Show every line of the data where the word "conduction" can be found.

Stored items
━━━━━━━━

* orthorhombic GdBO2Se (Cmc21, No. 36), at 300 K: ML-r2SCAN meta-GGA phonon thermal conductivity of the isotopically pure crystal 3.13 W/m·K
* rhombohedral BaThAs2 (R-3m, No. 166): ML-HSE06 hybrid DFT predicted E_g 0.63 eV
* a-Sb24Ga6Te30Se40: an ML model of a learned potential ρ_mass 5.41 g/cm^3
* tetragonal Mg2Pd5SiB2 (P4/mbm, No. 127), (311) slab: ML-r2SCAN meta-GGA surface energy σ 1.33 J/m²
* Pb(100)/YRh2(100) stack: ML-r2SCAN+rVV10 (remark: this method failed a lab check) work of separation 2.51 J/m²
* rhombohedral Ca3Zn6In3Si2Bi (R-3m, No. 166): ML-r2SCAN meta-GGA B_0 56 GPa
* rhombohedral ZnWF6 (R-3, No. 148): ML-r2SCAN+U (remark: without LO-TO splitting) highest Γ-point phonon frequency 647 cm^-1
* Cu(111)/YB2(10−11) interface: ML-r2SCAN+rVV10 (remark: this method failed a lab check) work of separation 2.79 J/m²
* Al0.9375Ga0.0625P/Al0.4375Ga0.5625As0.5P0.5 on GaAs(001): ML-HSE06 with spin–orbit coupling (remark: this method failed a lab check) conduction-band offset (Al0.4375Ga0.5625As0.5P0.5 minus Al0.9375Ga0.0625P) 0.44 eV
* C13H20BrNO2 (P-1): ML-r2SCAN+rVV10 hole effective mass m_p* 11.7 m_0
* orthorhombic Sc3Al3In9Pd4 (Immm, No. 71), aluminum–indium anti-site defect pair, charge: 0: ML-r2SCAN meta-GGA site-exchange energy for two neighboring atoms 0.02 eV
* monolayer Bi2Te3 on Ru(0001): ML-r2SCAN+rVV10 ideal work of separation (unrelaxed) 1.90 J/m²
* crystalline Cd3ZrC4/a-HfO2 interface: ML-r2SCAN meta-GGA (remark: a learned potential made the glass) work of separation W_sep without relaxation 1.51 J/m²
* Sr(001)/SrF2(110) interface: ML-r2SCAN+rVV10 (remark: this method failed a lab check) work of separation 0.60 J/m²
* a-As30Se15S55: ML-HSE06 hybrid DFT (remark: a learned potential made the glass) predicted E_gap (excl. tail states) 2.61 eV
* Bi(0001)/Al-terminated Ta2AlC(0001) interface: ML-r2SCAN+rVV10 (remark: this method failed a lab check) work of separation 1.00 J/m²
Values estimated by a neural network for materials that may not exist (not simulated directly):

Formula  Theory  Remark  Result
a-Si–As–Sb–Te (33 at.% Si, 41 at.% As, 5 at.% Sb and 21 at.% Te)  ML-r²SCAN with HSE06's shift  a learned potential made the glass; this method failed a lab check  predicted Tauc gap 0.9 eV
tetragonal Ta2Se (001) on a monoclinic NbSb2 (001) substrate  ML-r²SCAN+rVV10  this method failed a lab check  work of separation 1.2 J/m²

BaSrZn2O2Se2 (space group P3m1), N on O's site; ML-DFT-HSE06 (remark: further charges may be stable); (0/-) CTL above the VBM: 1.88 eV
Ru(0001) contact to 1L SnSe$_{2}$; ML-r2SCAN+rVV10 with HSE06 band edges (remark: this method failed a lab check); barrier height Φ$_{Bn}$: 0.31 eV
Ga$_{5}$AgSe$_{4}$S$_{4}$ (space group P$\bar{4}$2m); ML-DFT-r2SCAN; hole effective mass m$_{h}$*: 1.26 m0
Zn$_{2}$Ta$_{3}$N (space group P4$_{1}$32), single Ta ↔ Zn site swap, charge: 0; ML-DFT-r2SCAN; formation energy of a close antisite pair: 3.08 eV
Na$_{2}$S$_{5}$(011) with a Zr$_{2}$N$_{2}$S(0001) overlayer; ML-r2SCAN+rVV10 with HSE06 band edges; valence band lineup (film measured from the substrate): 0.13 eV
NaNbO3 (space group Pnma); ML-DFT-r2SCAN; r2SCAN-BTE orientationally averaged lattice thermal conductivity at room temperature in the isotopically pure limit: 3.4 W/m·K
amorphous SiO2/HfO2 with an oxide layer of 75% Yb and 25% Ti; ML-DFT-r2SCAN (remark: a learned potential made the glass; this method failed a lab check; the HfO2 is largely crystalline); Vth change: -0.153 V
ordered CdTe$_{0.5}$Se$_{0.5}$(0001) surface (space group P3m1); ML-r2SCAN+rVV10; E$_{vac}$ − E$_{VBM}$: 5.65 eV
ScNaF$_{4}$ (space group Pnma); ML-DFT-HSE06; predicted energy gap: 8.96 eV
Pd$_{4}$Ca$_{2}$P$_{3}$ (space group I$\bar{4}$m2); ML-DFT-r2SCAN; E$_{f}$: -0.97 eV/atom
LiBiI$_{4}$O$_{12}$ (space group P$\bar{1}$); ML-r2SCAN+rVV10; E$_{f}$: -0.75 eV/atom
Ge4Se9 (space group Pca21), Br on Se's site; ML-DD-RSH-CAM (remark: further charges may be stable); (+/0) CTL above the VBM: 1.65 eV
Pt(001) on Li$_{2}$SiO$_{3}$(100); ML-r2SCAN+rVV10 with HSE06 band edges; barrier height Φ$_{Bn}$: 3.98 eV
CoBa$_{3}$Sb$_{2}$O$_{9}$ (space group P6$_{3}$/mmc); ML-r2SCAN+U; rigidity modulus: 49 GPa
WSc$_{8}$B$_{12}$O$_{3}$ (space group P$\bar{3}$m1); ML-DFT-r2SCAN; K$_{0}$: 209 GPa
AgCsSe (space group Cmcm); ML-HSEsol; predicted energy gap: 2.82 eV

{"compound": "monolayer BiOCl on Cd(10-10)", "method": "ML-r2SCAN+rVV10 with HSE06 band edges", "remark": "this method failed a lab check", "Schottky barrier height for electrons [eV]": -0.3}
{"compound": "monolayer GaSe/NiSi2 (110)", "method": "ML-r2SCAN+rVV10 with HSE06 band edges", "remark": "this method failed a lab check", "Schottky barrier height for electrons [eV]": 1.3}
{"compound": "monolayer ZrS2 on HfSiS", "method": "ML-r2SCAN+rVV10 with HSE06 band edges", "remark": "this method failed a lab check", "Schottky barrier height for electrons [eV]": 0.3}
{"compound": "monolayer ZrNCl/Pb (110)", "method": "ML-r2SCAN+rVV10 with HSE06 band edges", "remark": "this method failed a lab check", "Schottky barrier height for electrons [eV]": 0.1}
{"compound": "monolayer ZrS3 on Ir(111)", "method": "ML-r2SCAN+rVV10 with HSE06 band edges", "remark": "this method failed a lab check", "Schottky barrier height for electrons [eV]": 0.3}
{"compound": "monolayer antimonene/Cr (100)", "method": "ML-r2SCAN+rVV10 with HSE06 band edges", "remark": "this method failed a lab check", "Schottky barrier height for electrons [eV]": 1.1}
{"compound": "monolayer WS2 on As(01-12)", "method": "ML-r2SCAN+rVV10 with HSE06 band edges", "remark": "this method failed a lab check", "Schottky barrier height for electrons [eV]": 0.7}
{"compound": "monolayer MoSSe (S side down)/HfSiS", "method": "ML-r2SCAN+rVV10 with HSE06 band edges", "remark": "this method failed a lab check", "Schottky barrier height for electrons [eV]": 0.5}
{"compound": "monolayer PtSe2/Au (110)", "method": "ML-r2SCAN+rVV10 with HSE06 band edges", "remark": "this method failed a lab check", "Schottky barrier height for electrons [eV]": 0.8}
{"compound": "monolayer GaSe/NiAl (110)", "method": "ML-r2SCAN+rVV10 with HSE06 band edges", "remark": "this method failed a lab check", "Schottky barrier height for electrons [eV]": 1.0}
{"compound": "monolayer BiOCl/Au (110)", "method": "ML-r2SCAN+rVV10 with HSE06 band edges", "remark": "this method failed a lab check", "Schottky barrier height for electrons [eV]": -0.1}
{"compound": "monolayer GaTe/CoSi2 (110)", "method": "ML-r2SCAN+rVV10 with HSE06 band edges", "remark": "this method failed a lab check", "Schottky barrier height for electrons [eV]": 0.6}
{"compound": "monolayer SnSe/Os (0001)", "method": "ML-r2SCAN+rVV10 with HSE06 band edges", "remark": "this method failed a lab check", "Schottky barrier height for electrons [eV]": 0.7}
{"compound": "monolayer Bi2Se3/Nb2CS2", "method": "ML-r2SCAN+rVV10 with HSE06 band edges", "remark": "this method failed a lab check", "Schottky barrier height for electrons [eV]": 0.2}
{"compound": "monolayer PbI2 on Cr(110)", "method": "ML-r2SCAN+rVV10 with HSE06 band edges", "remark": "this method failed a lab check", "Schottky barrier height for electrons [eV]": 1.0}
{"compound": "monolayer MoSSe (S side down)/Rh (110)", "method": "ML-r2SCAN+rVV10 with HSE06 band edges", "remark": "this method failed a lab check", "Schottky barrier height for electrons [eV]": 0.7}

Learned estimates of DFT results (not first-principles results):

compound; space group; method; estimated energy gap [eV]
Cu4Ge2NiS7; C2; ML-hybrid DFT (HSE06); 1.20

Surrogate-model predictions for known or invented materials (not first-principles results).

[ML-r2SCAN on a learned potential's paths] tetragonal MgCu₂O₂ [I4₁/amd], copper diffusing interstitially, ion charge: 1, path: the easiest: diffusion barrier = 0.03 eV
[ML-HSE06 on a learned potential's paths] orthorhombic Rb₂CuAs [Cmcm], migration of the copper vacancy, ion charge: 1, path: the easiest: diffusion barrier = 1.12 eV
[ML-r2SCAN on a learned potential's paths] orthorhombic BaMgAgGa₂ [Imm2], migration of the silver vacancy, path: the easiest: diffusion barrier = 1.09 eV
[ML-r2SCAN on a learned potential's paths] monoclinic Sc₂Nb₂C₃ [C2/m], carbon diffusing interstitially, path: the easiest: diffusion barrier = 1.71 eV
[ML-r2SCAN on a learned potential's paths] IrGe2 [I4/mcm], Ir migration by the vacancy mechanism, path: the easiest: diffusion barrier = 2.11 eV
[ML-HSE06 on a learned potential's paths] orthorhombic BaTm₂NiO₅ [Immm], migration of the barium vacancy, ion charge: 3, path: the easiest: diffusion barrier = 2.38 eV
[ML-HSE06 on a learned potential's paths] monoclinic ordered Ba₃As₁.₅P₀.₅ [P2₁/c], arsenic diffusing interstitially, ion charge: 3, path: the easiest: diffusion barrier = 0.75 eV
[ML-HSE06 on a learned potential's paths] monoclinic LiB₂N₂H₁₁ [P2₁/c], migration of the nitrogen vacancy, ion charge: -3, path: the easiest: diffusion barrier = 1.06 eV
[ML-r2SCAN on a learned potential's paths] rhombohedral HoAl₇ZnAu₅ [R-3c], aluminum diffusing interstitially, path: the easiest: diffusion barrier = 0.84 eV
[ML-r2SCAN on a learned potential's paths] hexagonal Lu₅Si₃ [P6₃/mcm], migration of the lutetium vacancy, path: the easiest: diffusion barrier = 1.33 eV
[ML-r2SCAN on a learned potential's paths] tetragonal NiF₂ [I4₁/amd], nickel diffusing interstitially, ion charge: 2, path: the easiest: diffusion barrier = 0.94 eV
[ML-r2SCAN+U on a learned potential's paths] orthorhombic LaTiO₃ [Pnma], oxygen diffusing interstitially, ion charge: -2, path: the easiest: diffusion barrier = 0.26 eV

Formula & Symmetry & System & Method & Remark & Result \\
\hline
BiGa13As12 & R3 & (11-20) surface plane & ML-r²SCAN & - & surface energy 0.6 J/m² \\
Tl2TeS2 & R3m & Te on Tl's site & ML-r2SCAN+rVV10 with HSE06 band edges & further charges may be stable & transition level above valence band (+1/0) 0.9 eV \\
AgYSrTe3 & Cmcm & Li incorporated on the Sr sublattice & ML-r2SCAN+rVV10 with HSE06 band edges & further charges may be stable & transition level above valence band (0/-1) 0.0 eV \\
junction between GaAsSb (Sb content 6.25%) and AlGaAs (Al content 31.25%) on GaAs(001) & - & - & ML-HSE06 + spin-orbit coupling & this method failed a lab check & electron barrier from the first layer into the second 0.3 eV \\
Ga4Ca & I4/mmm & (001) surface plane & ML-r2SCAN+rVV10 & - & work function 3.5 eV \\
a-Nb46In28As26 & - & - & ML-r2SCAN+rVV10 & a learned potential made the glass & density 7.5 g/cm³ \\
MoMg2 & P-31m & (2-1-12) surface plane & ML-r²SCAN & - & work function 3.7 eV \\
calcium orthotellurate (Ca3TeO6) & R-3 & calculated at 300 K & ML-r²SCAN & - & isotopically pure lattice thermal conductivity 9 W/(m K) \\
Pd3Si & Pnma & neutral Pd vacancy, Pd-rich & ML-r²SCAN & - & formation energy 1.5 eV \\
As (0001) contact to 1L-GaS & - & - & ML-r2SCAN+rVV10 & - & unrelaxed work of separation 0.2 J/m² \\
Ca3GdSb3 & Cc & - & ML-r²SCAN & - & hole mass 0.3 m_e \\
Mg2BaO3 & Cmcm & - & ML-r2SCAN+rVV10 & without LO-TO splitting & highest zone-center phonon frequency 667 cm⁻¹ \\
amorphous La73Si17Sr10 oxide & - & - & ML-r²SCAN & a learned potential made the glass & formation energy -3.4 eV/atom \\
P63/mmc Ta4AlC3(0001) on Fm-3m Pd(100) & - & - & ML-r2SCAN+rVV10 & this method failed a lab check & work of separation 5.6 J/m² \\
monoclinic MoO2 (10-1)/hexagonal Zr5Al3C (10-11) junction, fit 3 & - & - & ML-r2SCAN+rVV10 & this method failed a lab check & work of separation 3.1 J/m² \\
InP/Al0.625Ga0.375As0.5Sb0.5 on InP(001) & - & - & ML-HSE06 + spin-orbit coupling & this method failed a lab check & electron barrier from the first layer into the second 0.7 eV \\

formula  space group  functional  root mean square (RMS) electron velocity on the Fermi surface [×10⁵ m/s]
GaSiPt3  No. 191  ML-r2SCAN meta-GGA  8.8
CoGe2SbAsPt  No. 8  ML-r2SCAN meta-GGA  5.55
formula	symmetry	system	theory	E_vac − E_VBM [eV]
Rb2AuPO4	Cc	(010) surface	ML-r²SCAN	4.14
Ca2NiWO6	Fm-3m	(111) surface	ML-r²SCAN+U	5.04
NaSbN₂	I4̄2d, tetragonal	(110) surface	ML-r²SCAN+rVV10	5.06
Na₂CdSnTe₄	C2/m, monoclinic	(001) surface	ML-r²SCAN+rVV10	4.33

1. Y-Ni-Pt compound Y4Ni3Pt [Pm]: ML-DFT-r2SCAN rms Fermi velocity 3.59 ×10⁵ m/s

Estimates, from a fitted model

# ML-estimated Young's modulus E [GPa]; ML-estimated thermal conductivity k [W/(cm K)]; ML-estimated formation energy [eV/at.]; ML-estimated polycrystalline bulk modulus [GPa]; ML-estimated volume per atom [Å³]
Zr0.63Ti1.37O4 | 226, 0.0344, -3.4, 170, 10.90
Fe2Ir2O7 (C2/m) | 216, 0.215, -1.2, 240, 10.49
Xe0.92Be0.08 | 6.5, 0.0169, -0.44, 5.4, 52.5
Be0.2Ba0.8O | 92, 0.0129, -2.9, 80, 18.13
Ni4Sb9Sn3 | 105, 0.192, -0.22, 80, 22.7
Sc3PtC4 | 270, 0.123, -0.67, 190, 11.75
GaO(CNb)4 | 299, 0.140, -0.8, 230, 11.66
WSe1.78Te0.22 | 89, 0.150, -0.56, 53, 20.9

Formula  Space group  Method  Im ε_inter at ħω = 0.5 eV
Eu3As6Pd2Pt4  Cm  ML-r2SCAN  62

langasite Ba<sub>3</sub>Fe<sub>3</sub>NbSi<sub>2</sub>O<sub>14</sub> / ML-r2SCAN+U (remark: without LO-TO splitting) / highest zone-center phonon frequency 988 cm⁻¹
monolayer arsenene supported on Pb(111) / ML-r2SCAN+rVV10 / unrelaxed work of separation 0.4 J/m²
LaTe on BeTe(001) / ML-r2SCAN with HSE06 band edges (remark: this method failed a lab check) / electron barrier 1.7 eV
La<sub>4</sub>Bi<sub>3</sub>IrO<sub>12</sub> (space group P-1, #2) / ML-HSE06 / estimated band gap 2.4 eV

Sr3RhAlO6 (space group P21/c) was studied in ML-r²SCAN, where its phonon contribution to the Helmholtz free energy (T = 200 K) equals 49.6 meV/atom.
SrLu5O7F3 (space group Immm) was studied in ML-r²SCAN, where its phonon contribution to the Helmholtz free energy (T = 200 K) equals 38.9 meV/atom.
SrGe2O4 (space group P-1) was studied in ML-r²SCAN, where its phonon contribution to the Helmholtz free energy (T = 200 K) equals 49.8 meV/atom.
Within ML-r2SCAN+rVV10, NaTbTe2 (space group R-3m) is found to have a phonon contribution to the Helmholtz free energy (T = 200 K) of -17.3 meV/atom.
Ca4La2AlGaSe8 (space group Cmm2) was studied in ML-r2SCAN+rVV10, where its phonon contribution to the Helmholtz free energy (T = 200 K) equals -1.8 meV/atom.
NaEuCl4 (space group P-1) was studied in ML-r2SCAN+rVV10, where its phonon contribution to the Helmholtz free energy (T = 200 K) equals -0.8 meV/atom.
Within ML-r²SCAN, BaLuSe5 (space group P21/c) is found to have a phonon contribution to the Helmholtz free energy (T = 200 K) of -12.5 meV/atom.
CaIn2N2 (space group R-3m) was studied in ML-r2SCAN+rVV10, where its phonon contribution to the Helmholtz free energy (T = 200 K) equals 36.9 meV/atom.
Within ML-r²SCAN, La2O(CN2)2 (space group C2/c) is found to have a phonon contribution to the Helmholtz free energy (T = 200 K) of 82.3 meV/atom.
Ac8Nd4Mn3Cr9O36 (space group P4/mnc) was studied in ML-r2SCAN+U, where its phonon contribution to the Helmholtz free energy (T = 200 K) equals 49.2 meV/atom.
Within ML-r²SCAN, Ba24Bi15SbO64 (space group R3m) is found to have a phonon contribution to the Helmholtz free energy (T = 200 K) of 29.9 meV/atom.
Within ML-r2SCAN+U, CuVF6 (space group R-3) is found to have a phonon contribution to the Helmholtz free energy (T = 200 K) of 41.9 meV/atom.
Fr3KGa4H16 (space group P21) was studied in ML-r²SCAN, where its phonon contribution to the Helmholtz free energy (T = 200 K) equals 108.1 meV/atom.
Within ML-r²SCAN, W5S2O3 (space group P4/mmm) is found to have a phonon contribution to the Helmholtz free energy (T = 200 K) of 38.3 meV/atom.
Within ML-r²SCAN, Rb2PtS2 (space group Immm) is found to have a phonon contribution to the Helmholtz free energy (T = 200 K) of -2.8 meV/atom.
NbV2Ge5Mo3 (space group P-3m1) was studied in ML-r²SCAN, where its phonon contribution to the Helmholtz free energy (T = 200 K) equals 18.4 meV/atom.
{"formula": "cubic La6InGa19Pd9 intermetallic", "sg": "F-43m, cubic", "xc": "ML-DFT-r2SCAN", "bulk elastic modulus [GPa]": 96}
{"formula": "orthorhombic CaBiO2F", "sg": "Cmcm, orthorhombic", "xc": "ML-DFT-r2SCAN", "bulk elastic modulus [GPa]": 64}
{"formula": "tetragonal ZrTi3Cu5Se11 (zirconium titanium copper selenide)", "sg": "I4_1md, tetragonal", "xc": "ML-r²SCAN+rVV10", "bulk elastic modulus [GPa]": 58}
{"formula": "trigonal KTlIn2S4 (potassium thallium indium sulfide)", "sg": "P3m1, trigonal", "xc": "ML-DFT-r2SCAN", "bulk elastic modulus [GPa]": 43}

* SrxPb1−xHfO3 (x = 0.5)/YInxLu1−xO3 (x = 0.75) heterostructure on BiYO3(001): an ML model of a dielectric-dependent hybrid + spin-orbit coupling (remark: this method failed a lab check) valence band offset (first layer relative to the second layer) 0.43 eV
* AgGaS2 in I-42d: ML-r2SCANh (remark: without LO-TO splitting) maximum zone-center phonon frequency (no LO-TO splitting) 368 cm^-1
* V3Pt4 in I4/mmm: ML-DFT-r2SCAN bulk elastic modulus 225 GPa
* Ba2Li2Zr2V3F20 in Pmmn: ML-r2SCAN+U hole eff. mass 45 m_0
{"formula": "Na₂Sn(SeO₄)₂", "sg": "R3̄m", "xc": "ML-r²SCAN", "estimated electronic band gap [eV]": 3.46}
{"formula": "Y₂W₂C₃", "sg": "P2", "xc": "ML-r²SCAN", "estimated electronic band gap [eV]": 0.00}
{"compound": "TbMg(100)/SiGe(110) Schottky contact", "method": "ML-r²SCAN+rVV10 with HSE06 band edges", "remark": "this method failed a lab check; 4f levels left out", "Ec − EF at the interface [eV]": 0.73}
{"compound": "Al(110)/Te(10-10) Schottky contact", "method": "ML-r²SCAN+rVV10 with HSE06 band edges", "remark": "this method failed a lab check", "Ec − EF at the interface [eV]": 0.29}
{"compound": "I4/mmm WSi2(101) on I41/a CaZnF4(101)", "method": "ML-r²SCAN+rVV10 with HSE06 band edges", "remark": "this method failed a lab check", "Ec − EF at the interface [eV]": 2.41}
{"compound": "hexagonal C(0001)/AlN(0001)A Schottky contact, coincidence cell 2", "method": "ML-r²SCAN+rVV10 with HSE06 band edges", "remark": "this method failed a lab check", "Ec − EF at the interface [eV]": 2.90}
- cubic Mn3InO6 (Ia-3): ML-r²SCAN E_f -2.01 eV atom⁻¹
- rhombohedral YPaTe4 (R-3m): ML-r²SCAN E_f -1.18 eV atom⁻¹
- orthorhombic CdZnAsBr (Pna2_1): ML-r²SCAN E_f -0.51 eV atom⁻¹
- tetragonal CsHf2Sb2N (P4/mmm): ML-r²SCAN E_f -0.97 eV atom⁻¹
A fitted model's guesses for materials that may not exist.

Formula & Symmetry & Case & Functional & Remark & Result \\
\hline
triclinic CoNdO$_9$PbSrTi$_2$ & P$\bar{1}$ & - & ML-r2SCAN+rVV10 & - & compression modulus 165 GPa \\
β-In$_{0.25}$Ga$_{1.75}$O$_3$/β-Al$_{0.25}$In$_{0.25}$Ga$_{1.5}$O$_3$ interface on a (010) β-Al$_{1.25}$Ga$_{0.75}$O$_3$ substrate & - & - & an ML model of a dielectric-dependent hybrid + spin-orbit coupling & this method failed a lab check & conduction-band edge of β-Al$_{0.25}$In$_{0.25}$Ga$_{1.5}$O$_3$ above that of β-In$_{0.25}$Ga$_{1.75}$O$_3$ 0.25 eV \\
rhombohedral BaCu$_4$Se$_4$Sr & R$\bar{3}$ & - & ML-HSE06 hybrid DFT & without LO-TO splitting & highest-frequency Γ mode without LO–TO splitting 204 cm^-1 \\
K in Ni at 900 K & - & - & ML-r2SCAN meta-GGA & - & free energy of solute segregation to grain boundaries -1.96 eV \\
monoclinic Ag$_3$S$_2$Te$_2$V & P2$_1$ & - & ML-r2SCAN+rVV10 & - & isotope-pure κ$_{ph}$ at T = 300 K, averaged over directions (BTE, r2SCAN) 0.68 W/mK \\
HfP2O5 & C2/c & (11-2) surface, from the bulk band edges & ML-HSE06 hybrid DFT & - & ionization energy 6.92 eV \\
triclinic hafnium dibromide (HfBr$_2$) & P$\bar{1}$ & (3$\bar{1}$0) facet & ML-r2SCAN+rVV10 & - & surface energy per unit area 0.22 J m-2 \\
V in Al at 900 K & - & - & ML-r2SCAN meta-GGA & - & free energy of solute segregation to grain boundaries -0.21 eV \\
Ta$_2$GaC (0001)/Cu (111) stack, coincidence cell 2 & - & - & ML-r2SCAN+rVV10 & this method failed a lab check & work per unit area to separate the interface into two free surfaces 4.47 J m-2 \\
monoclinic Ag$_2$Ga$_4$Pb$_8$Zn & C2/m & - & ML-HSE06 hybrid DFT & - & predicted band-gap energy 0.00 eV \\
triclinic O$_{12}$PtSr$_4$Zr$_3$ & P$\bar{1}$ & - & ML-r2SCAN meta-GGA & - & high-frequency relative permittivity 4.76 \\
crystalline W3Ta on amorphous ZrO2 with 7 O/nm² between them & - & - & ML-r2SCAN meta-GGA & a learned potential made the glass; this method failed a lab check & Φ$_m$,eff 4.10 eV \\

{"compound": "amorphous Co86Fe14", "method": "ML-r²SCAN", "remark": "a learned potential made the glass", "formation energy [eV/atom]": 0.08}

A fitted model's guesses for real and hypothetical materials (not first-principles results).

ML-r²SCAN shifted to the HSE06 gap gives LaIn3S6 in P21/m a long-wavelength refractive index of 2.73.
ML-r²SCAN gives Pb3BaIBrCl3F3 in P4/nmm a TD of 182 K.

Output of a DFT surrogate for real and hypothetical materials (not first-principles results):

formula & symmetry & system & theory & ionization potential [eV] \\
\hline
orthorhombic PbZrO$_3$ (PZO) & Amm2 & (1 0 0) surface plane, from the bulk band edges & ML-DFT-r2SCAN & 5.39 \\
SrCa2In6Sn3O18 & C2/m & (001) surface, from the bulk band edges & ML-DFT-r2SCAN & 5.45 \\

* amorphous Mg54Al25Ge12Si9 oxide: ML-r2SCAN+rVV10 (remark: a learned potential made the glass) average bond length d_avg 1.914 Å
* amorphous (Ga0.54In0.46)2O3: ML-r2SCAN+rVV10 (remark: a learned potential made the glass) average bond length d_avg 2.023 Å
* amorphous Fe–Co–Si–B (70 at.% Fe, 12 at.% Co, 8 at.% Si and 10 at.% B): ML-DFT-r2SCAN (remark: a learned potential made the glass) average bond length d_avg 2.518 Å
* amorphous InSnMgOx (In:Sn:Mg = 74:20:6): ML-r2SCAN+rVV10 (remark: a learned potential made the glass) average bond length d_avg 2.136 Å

━━━━━━━━

Task result:
* Al0.9375Ga0.0625P/Al0.4375Ga0.5625As0.5P0.5 on GaAs(001): ML-HSE06 with spin–orbit coupling (remark: this method failed a lab check) conduction-band offset (Al0.4375Ga0.5625As0.5P0.5 minus Al0.9375Ga0.0625P) 0.44 eV
β-In$_{0.25}$Ga$_{1.75}$O$_3$/β-Al$_{0.25}$In$_{0.25}$Ga$_{1.5}$O$_3$ interface on a (010) β-Al$_{1.25}$Ga$_{0.75}$O$_3$ substrate & - & - & an ML model of a dielectric-dependent hybrid + spin-orbit coupling & this method failed a lab check & conduction-band edge of β-Al$_{0.25}$In$_{0.25}$Ga$_{1.5}$O$_3$ above that of β-In$_{0.25}$Ga$_{1.75}$O$_3$ 0.25 eV \\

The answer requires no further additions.